» Prompt
If a line in the records below contains "segregation", copy that line.

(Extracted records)
Estimates for ideal, clean interfaces

[ML-r2SCAN+rVV10] cubic TiIr3(100) covered by FeSi-type PdGa(100): W_sep = 3.69 J m-2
Approximate values: calculated results with some random noise added.

Property: valence-band edge of In0.5Al0.5As above that of InP; system: the junction between InAlAs (In fraction 0.5) and InP grown on InP(001); approximate HSE06+SOC value: about 0.29 eV.
This section concerns In on Sn's site next to In on Sn's site in rutile SnO2 (P42/mnm), whose E_bind for (In(Sn)–In(Sn))^2- formed from In(Sn)^- + In(Sn)^- (positive if bound) in approximate hybrid DFT (HSE06) is -0.5 eV.
Our approximate r2SCAN+rVV10 with HSE06 band edges estimate of the valence-band edge of HfS2 above that of MoSeS for MoSeS on HfS2 (remark: this method failed a lab check: barrier for holes) is -0.90 eV.
The approximate DFT (r2SCAN) result for the grain-boundary segregation free energy ΔG_seg of oxygen in cobalt at 750 K is about -0.79 eV.
The (+/0) level relative to the valence band maximum obtained with approximate DFT (r2SCAN) for the (Zr(Si)–S(O)) defect complex in alpha-quartz silicon(IV) oxide is about 0.74 eV.
We report the approximate HSE06+SOC conduction-band edge of InP above that of Zn0.5Cd0.25Mg0.25S0.25Se0.4375Te0.3125 for the junction between Zn0.5Cd0.25Mg0.25S0.25Se0.4375Te0.3125 and InP grown on InP(110) (remark: this method failed a lab check: barrier for electrons) as 0.0 eV.
If approximate r2SCAN+rVV10 with HSE06 band edges is used for a cubic Cu3Au(100)/orthorhombic Sb2S3(100) stack (remark: this method failed a lab check: a barrier's change between two metals on one substrate), the resulting Schottky barrier Φ_p is 1.2 eV.
When Te on As's site next to a vacancy of Ga in CuAu-I ordered InGaAs2 (P-4m2, an ordered alloy) (remark: v_Ga can rearrange into a lower defect) is treated with approximate hybrid DFT (HSE06), the E_bind for neutral pair from neutral constituents (positive if bound) is about 1.50 eV.
For the E_bind for neutral pair from neutral constituents (positive if bound) for Cl on O's site next to Hf on Al's site in alpha-Al2O3 (R-3c) (remark: Cl_O–Hf_Al(0) has rearranged away from the named sites; the host may rearrange around Cl_O–Hf_Al(0)), the approximate hybrid DFT (HSE06) value is 2.01 eV.
The predicted E_bind for (O(N)–Si(B))^2+ formed from O(N)^+ + Si(B)^+ (positive if bound) for the (Si(B)–O(N)) defect complex in hexagonal boron nitride, using approximate PBE0, is about -0.93 eV.
Evaluating the conduction-band edge of BN above that of TiNBr for BN on TiNBr with approximate r2SCAN+rVV10 with HSE06 band edges gives 3.70 eV.
Method: approximate DFT (r2SCAN); property: 3D migration barrier; structure: N migration by the interstitial mechanism in MgO (Fm-3m, rock-salt, charge -1); value: 0.72 eV.
Within the approximate DFT (r2SCAN) approximation, the impurity energy in bulk Si0.5Ge0.5 relative to bulk germanium for H as an interstitial at the interface of Si0.5Ge0.5 on Ge(001) (1.55×10¹⁴ per cm²) (remark: the alloy is an ordered stand-in) takes the value about -0.27 eV.
For diffusion of In-site Sc via In vacancies in indium monophosphide (#216, zinc-blende, q=-3), we find the approximate hybrid DFT (HSE06) peak energy of the highest guest-atom jump to be 0.55 eV.
Estimates for ideal, clean interfaces

[ML-r2SCAN+rVV10] Cmce Ga(111) on Immm CsO(011) (remark: this method failed a lab check: work of separation): ideal work of separation = 0.42 J m-2
[ML-r2SCAN+rVV10] film of YGe(001) on Cu3Al(001): ideal work of separation = 2.11 J m-2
Machine-learning estimates, not calculations

- alpha-quartz SiO2, substitutional Mg impurity at the Si site next to a substitutional Sc impurity at the Si site: surrogate HSE06 binding energy (Mg_Si[+1] + Sc_Si[0] ⇌ (Mg_Si–Sc_Si)[+1], energy cost of separating the pair) 2.01 eV
- ZrSiO4 [I41/amd], S on O's site next to interstitial N: ML-estimated HSE06 binding energy (S_O[0] + N_i[−1] ⇌ (S_O–N_i)[−1], energy cost of separating the pair) 0.25 eV
- hexagonal La2O3 [P-3m1], substitutional Al impurity at the La site next to a substitutional C impurity at the O site: ML-estimated HSE06 binding energy (neutral pair from neutral constituents, energy cost of separating the pair) 1 eV
- m-HfO2, substitutional Ta impurity at the Hf site next to C at an interstitial site: surrogate HSE06 binding energy (Ta_Hf[+1] + C_i[0] ⇌ (Ta_Hf–C_i)[+1], energy cost of separating the pair) 0.36 eV
- α-Al2O3 [R-3c], substitutional Ca impurity at the Al site next to a substitutional Li impurity at the Al site: surrogate HSE06 binding energy (Ca_Al[0] + Li_Al[+1] ⇌ (Ca_Al–Li_Al)[+1], energy cost of separating the pair) 1.4 eV
- zinc-blende GaAs [F-43m], interstitial Be next to interstitial O: ML-predicted HSE06 binding energy (Be_i[+2] + O_i[0] ⇌ (Be_i–O_i)[+2], energy cost of separating the pair) 0.4 eV
- cubic BAs [F-43m], Be on B's site next to Sc on B's site: ML-predicted HSE06 (remark: shallow levels aren't counted) acceptor level (−1/0) above Ev 0.23 eV
- ceria (CeO2), substitutional Ga impurity at the O site next to a substitutional Sc impurity at the Ce site: estimated HSE06 binding energy (neutral pair from neutral constituents, energy cost of separating the pair) 2.96 eV
- BN [F-43m], Nb on B's site next to Si on B's site: estimated HSE06 binding energy (Nb_B[+1] + Si_B[+1] ⇌ (Nb_B–Si_B)[+2], energy cost of separating the pair) -0.48 eV
- β-Si3N4, substitutional As impurity at the Si site next to a substitutional Zr impurity at the Si site: ML-estimated HSE06 (remark: shallow levels aren't counted) double acceptor level (−2/−1) above Ev 4.71 eV
- anatase TiO2 [I41/amd], In on Ti's site next to Mg on Ti's site: surrogate HSE06 binding energy (In_Ti[0] + Mg_Ti[+1] ⇌ (In_Ti–Mg_Ti)[+1], energy cost of separating the pair) 0.51 eV
- CuAu-I ordered In0.5Ga0.5As, substitutional Re impurity at the Ga site next to Be at an interstitial site, modeled as an ordered alloy: estimated HSE06 binding energy (Re_Ga[0] + Be_i[+2] + e⁻ ⇌ (Re_Ga–Be_i)[+1], energy cost of separating the pair) 0.41 eV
Estimates for ideal, clean interfaces

surrogate r2SCAN+rVV10 gives a B13C2 (01-15) (R-3m)/WC (10-11) (P-6m2) junction an ideal work of separation of 3.9 J/m².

Estimated by a model fitted to DFT

With ML-r2SCAN+rVV10, we obtain for I-42d ZnGeP2(101) on Pmc21 AlInN2(100) [wurtzite (11-20)] a work of separation of 1.3 J/m².

Calculations on NbRu (101) on CuPN2 (101) with ML-r2SCAN+rVV10 (remark: this method failed a lab check: work of separation) yield a work of separation of 3.5 J/m².

With ML-r2SCAN+rVV10, we obtain for V3Sb (100) on NbAs (103) a work of separation of 2.9 J/m².

Calculations on Mg (0001) on InBi (102) with ML-r2SCAN+rVV10 yield a work of separation of 0.8 J/m².

Calculations on Pm-3m NiAl(111) on P-62m Pd2Si(0001) with ML-r2SCAN+rVV10 yield a work of separation of 3.4 J/m².

With ML-r2SCAN+rVV10, we obtain for Ir (001) in contact with O-terminated PtCoO2 (0001) (remark: this method has passed no lab check, and failed one on pairs that react) a work of separation of 2.8 J/m².

With ML-r2SCAN+rVV10, we obtain for ThN (111) on CoAl (110) a work of separation of 3.5 J/m².

With ML-r2SCAN+rVV10, we obtain for Pm-3m TbZn(100) on Pm-3m LaB6(111) a work of separation of 2.4 J/m².

With ML-r2SCAN+rVV10, we obtain for NbAs (103) on In (001) a work of separation of 1.4 J/m².

Calculations on Cr3C2 (001) on NbPd3 (101) with ML-r2SCAN+rVV10 yield a work of separation of 4.7 J/m².

Calculations on Ni3Sn4 (100) on Cr3C (011) with ML-r2SCAN+rVV10 yield a work of separation of 4.1 J/m².

With ML-r2SCAN+rVV10, we obtain for P-6m2 NbN(10-10) on I4/mcm Zr2Si(001) a work of separation of 4.2 J/m².

With ML-r2SCAN+rVV10, we obtain for CoSi2 (111) on AuZn (111) a work of separation of 2.2 J/m².

With ML-r2SCAN+rVV10, we obtain for TiAl3 (112) on NdRhO3 (100) (remark: this method failed a lab check: work of separation) a work of separation of 3.9 J/m².

With ML-r2SCAN+rVV10, we obtain for PdCoO2 (0001) on TlF (100) (remark: this method failed a lab check: work of separation) a work of separation of 1.6 J/m².

Calculations on Cu6Sn5 (001) on YCo5 (11-21) with ML-r2SCAN+rVV10 yield a work of separation of 3.1 J/m².

With ML-r2SCAN+rVV10, we obtain for ScAs (100) on ZrB12 (100) a work of separation of 2.2 J/m².

Calculations on SrNb4O6 (001) on TmMg (100) with ML-r2SCAN+rVV10 yield a work of separation of 2.4 J/m².

Calculations on HfO2 (001) [Pbca] on BeS (100) with ML-r2SCAN+rVV10 yield a work of separation of 1.6 J/m².

Calculations on Be (0001) in contact with ZnWO4 (010) with ML-r2SCAN+rVV10 (remark: this method failed a lab check: a work of adhesion's change between two substrates) yield a work of separation of 1.1 J/m².

Calculations on Pm-3m PdCu3(100) on P63/mmc Ta4AlC3(0001) with ML-r2SCAN+rVV10 yield a work of separation of 4.5 J/m².

Calculations on MoSe2 (0001) on BiTaO4 (010) with ML-r2SCAN+rVV10 yield a work of separation of 0.3 J/m².

Calculations on Ba2TiSi2O8 (100) on SiO2 (101) [P4_12_12] with ML-r2SCAN+rVV10 yield a work of separation of 2.7 J/m².

Calculations on Si (111) on Na2HgO2 (001) with ML-r2SCAN+rVV10 yield a work of separation of 1.8 J/m².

Rough figures, taken from calculations and perturbed at random

| compound | space group | system | theory | remark | binding energy (positive if they attract) (between neutral defects) [eV] |
|---|---|---|---|---|---|
| HfO2 | Pca21 | La on the Hf site paired with Sr in place of one Hf atom | approximate HSE06 | the host may rearrange around La_Hf–Sr_Hf(0) | 0.53 |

Machine-learning estimates, not calculations

With ML-predicted r2SCAN, we obtain for the +3 state of interstitial Ru atoms in HfO2 (Pca21) (polar orthorhombic) a kinetic barrier to long-range diffusion of 3.23 eV.
With ML-predicted HSE06, we obtain for a complex of the Cl_P substitutional defect and the Ca_Ga substitutional defect at nearest-neighbour separation in zinc-blende GaP a fixed-charge binding energy for Ca_Ga(-1) + Cl_P(0) → Ca_Ga–Cl_P(-1) of 0.64 eV.
With ML-predicted HSE06, we obtain for a complex of Li at an interstitial site and one N atom in place of a host O atom at nearest-neighbour separation in α-Al2O3 a binding energy (positive if they attract) (between neutral defects) of 5.9 eV.
Calculations on P on O's site next to Ta on Zr's site in monoclinic ZrO2 (P21/c) with estimated HSE06 (remark: shallow levels aren't counted) yield a position of the 0/-1 level above the VBM of 4.76 eV.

Surrogate-model predictions

Formula & Theory & Remark & Work of separation [J/m²] \\
\hline
Rh(100) [Fm$\bar{3}$m] on PbTiO$_3$(100) [P4mm] & estimated r²SCAN+rVV10 & this method failed a lab check: work of separation & 1.82 \\
Pmmn CuTe(001) on P6/mmm YB2(10-11) & estimated r²SCAN+rVV10 & - & 1.17 \\
NbTe$_2$(20$\bar{1}$) [C2/m] on Ta$_6$S(001) [C2/c] & estimated r²SCAN+rVV10 & - & 2.18 \\
C2/m Ni3Sn4(001) on Pm-3m AuZn(111) & estimated r²SCAN+rVV10 & - & 1.96 \\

Approximate values: calculated results with some random noise added.

With exchange and correlation described by approximate r2SCAN+rVV10 with HSE06 band edges, the conduction offset (film less substrate) for BaNiO3(10-10)/Sr3P2O8(0001) is -4.35 eV.
The entry for the In0.25Ga0.75As/GaAs(001) heterojunction with an interfacial F interstitial (impurity sheet density 1.56×10¹⁴ cm⁻²) records the approximate r2SCAN energy relative to the main interface site (as an interstitial, in the interior of GaAs) as about 0.24 eV.
Within approximate HSE06, the transition level above valence band (0/-1) for Be on Si's site next to Sc on Si's site in 4H-SiC (P63mc) (remark: Be_Si–Sc_Si can rearrange into a lower defect) comes to 0.47 eV.
The shift of the electron barrier that approximate r2SCAN (Ansatz, unrelaxed) assigns to sample 2 of the contact of amorphous Co0.50Si0.50 on silicon with Si replaced by Ga at plane 3, site 3 (4 Si neighbours) is 0.2 eV.
Based on approximate HSE06, the binding energy (positive if they attract) (between neutral defects) for Ti on Mg's site next to a vacancy of Mg in MgO (Fm-3m) is estimated at 8.22 eV.
[approximate HSE06] The binding energy (positive if they attract) (between neutral defects) for a pair made of Zr substituting for Sc and an O vacancy defect in cubic Sc2O3 (#206) is about 0.0 eV.
Method: approximate r2SCAN; property: migration barrier (in all three dimensions); structure: vacancy-mediated Mo diffusion on the Au sublattice in Au (#225, fcc); value: 0.9 eV.
Estimated migration barrier (within the (0 0 1) plane) for Zn migration by the vacancy mechanism in GaN (P63mc, wurtzite, on Ga's site, paired with a vacancy of Ga, charge -4) (remark: The guest and the vacancy have formal charges of one sign, so they may repel, and be kept together only by the definition) (approximate HSE06): about 2.3 eV.
When a C-vacancy complex in Ge-I is treated with approximate HSE06, the binding energy (positive if they attract) (Fermi level at the valence band's top) is 0.44 eV.
Approximate HSE06 puts the migration barrier (along [0 1 0]) for Sn diffusing interstitially in Ga2O3 (#12, β-phase, q=+2) at 1.25 eV.
Approximate r2SCAN+rVV10 with HSE06 band edges valence offset (film less substrate) for HfSe3(001)/SrNb2O6(010): 1.72 eV.
Note that the approximate r2SCAN migration barrier (in all three dimensions) for vacancy-mediated P diffusion on the N sublattice in BN (#216, zinc-blende, q=+1) is about 7.3 eV.
At the approximate HSE06 level, the segregation energy (from the interior of GaAs) for Be in place of Al or Ga at the interface of Al0.5Ga0.5As on GaAs(001) (1.56×10¹⁴ per cm²) is 0.0 eV.
If you need the electron barrier from the lower sheet into the upper for BN on MoS2, approximate r2SCAN+rVV10 with HSE06 band edges gives 2.81 eV.

Approximate values: calculated results with some random noise added.

Question: For ZnSe(110) [F4̄3m]/HfO₂(110) [Fm3̄m], what is the valence band offset Ev(ZnSe) − Ev(HfO₂) in approximate r2SCAN+rVV10 with HSE06 band edges? Answer: 2.1 eV.
Note on RbLuSe₂(0001) [R3̄m]/Ba₂HfS₄(001) [I4/mmm]: valence band offset Ev(RbLuSe₂) − Ev(Ba₂HfS₄) with approximate r2SCAN+rVV10 with HSE06 band edges is about 1.82 eV.
Modelling C2/c ZnSiO3(110) on Fm-3m ZrO2(111) with approximate r2SCAN+rVV10 with HSE06 band edges, one finds that the valence band offset Ev(ZnSiO₃) − Ev(ZrO₂) is about -1.1 eV.
The valence band offset Ev(PbS) − Ev(Ca₂AsI) for Fm-3m PbS(111) on R-3m Ca2AsI(0001), according to approximate r2SCAN+rVV10 with HSE06 band edges, is 0.7 eV.
If you need the valence band offset Ev(TaON) − Ev(CaZn₂As₂) for TaON(100) [P2₁/c]/CaZn₂As₂(0001) [P3̄m1], approximate r2SCAN+rVV10 with HSE06 band edges gives -3.23 eV.
With the approximate r2SCAN+rVV10 with HSE06 band edges functional, the valence band offset Ev(Lu₂Ti₂O₇) − Ev(ZnAl₂S₄) for Lu₂Ti₂O₇(110) [Fd3̄m]/ZnAl₂S₄(110) [Fd3̄m] works out to about -1.84 eV.
Going by approximate r2SCAN+rVV10 with HSE06 band edges, the valence band offset Ev(MgAs₄) − Ev(SnTe) for MgAs₄(100) [P4₁2₁2]/SnTe(110) [Fm3̄m] should be -0.5 eV.
Note that the approximate r2SCAN+rVV10 with HSE06 band edges valence band offset Ev(Ca₂Ge) − Ev(ZrSe₂) for Ca₂Ge(100) [Pnma]/ZrSe₂(0001) [P3̄m1] is 0.54 eV.
Entry for SrMoO₄(001) [I4₁/a]/AgAuF₄(100) [I4/mcm]: approximate r2SCAN+rVV10 with HSE06 band edges valence band offset Ev(SrMoO₄) − Ev(AgAuF₄) = -0.19 eV.
System: Ba₃MgNb₂O₉(112̄0) [P3̄m1]/HfS₃(001) [P2₁/m]; functional: approximate r2SCAN+rVV10 with HSE06 band edges; valence band offset Ev(Ba₃MgNb₂O₉) − Ev(HfS₃): -0.26 eV.
We report the approximate r2SCAN+rVV10 with HSE06 band edges valence band offset Ev(RbNdSe₂) − Ev(AlF₃) for RbNdSe₂(101̄1) [R3̄m]/AlF₃(112̄0) [R3̄c] (remark: 4f levels left out) as 6.5 eV.
The valence band offset Ev(ZrO₂) − Ev(AlPO₄) that approximate r2SCAN+rVV10 with HSE06 band edges assigns to ZrO₂(110) [Fm3̄m]/AlPO₄(101̄0) [P3₁21] is 2.44 eV.
Checked the approximate r2SCAN+rVV10 with HSE06 band edges valence band offset Ev(Sb₂S₃) − Ev(BaMoO₄) for Sb₂S₃(100) [Pnma]/BaMoO₄(001) [I4₁/a] and got 2.57 eV.
Entry for KLaO₂(0001) [R3̄m]/Ta₂O₅(110) [C2/c]: approximate r2SCAN+rVV10 with HSE06 band edges valence band offset Ev(KLaO₂) − Ev(Ta₂O₅) = -0.2 eV.
Evaluating the valence band offset Ev(LaYO₃) − Ev(OsSb₂) for Pnma LaYO3(100) on Pnnm OsSb2(010) with approximate r2SCAN+rVV10 with HSE06 band edges gives about -1.36 eV.

Estimated by a model fitted to DFT

ML-predicted HSE06 gives K at an interstitial site in the first coordination shell of W at a site normally held by Hf in monoclinic HfO2 (remark: shallow levels aren't counted) a location of ε(0/-2) above the valence band edge of 5.18 eV.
These calculated values have been blurred a little, so none is exact.

Here the energy relative to the main interface site (in place of As, in the third atomic layer of GaAs) for As- or P-site Sb at the In$_{0.5}$Ga$_{0.5}$P-on-GaAs(001) interface (1.56×10¹⁴ atoms/cm²) is given by approximate HSE06 as about -0.07 eV.
At the approximate HSE06 level, the migration barrier (in all three dimensions) for Fe migration by the vacancy mechanism in Sc2O3 (Ia-3, bixbyite, on Sc's site, paired with a vacancy of Sc, charge -3, unpaired electrons: 5) is 2.4 eV.
Q: What is the approximate r2SCAN segregation energy (from the interior of Si0.5Ge0.5) for B in place of Ge or Si at the interface of Si0.5Ge0.5 on Si(001) (0.84×10¹⁴ per cm²) (remark: the alloy is an ordered stand-in)? A: about 0.1 eV.
For a system consisting of monolayer GeSe stacked on monolayer Sb$_{2}$Te$_{2}$Se (remark: this method failed a lab check: barrier for holes), the approximate r2SCAN+rVV10 with HSE06 band edges hole barrier from the lower sheet into the upper is -0.64 eV.
Next is Ga substituting for Ge on the film side of the interface between Ge and amorphous Ti$_{0.50}$Ge$_{0.50}$ (sample 1, site 11, coordinated by 8 Ti and 1 Ge), where approximate HSE06 + spin-orbit coupling puts the segregation energy from the bulk at 0.10 eV.
The approximate HSE06 value of the transition level above valence band (+3/+2) for the nitrogen–titanium complex ($\mathrm{N_{i}}$–$\mathrm{Ti_{Hf}}$) in baddeleyite-type hafnium dioxide (remark: Ti_Hf–N_i can rearrange into a lower defect) is about 1.9 eV.
If you need the upper bound on the migration barrier (in all three dimensions) for potassium diffusing interstitially in tin(II) oxide (#129, tetragonal, q = +1), approximate r2SCAN gives about 1.16 eV.
Within the approximate HSE06 + spin-orbit coupling approximation, the hole barrier from the first layer into the second for the Sn$_{0.03125}$Si$_{0.96875}$/Si$_{0.78125}$Ge$_{0.1875}$Sn$_{0.03125}$ heterojunction, (001) orientation, at the in-plane lattice constant of Si$_{0.75}$Ge$_{0.25}$ takes the value about -0.17 eV.
Turning to Al migration by the vacancy mechanism in ZnTe (F-43m, zinc-blende, on Zn's site, paired with a vacancy of Zn, charge -1), the approximate r2SCAN top of the highest hop in which the guest moves amounts to about 1.63 eV.
Property: transition level below conduction band (0/-2); system: Si on Sc's site next to interstitial H in cubic Sc2O3 (Ia-3); approximate HSE06 value: 0.70 eV.
Within approximate r2SCAN, the segregation energy at the deepest site for the Cu host with Pd solute at T = 550 K comes to -0.23 eV.
What does approximate r2SCAN+rVV10 give for the work of separation of P42/nmc ZrO2(100) on C2/c Bi2Se3O10(100)? 1.21 J/m².
According to approximate r2SCAN+rVV10 with HSE06 band edges, the hole barrier for P-6m2 NbN(10-10) on P21/c Ba3P14(011) (remark: this method failed a lab check: a barrier's change between two metals on one substrate) equals 1.50 eV.
The metastable transition level below conduction band (+2/+1) obtained with approximate HSE06 for Al on Zn's site next to a vacancy of S in zinc-blende ZnS (F-43m) is 2.50 eV.
In the case of the Au host with S solute at T = 600 K, the free energy of segregation to grain boundaries from approximate r2SCAN is -0.70 eV.
What does approximate r2SCAN give for the vacancy formation energy of $\mathrm{V_{Ti}}$-mediated $\mathrm{Ru_{Ti}}$ diffusion in titanium (#194, hcp)? about 2.2 eV.
Result for the hafnium–hafnium complex ($\mathrm{Hf_{Al}}$–$\mathrm{Hf_{Al}}$) in rhombohedral lanthanum aluminum oxide (#167), approximate r2SCAN level, lowest energy found relative to the nearest pair (charge +2, 5.37 Å apart): -0.07 eV.
As for ruthenium diffusing interstitially in carborundum (#186, 4H, q = 0), the upper bound on the migration barrier (in all three dimensions) with approximate r2SCAN comes out at about 2.66 eV.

» Worked solution
The approximate DFT (r2SCAN) result for the grain-boundary segregation free energy ΔG_seg of oxygen in cobalt at 750 K is about -0.79 eV.
At the approximate HSE06 level, the segregation energy (from the interior of GaAs) for Be in place of Al or Ga at the interface of Al0.5Ga0.5As on GaAs(001) (1.56×10¹⁴ per cm²) is 0.0 eV.
Q: What is the approximate r2SCAN segregation energy (from the interior of Si0.5Ge0.5) for B in place of Ge or Si at the interface of Si0.5Ge0.5 on Si(001) (0.84×10¹⁴ per cm²) (remark: the alloy is an ordered stand-in)? A: about 0.1 eV.
Next is Ga substituting for Ge on the film side of the interface between Ge and amorphous Ti$_{0.50}$Ge$_{0.50}$ (sample 1, site 11, coordinated by 8 Ti and 1 Ge), where approximate HSE06 + spin-orbit coupling puts the segregation energy from the bulk at 0.10 eV.
Within approximate r2SCAN, the segregation energy at the deepest site for the Cu host with Pd solute at T = 550 K comes to -0.23 eV.
In the case of the Au host with S solute at T = 600 K, the free energy of segregation to grain boundaries from approximate r2SCAN is -0.70 eV.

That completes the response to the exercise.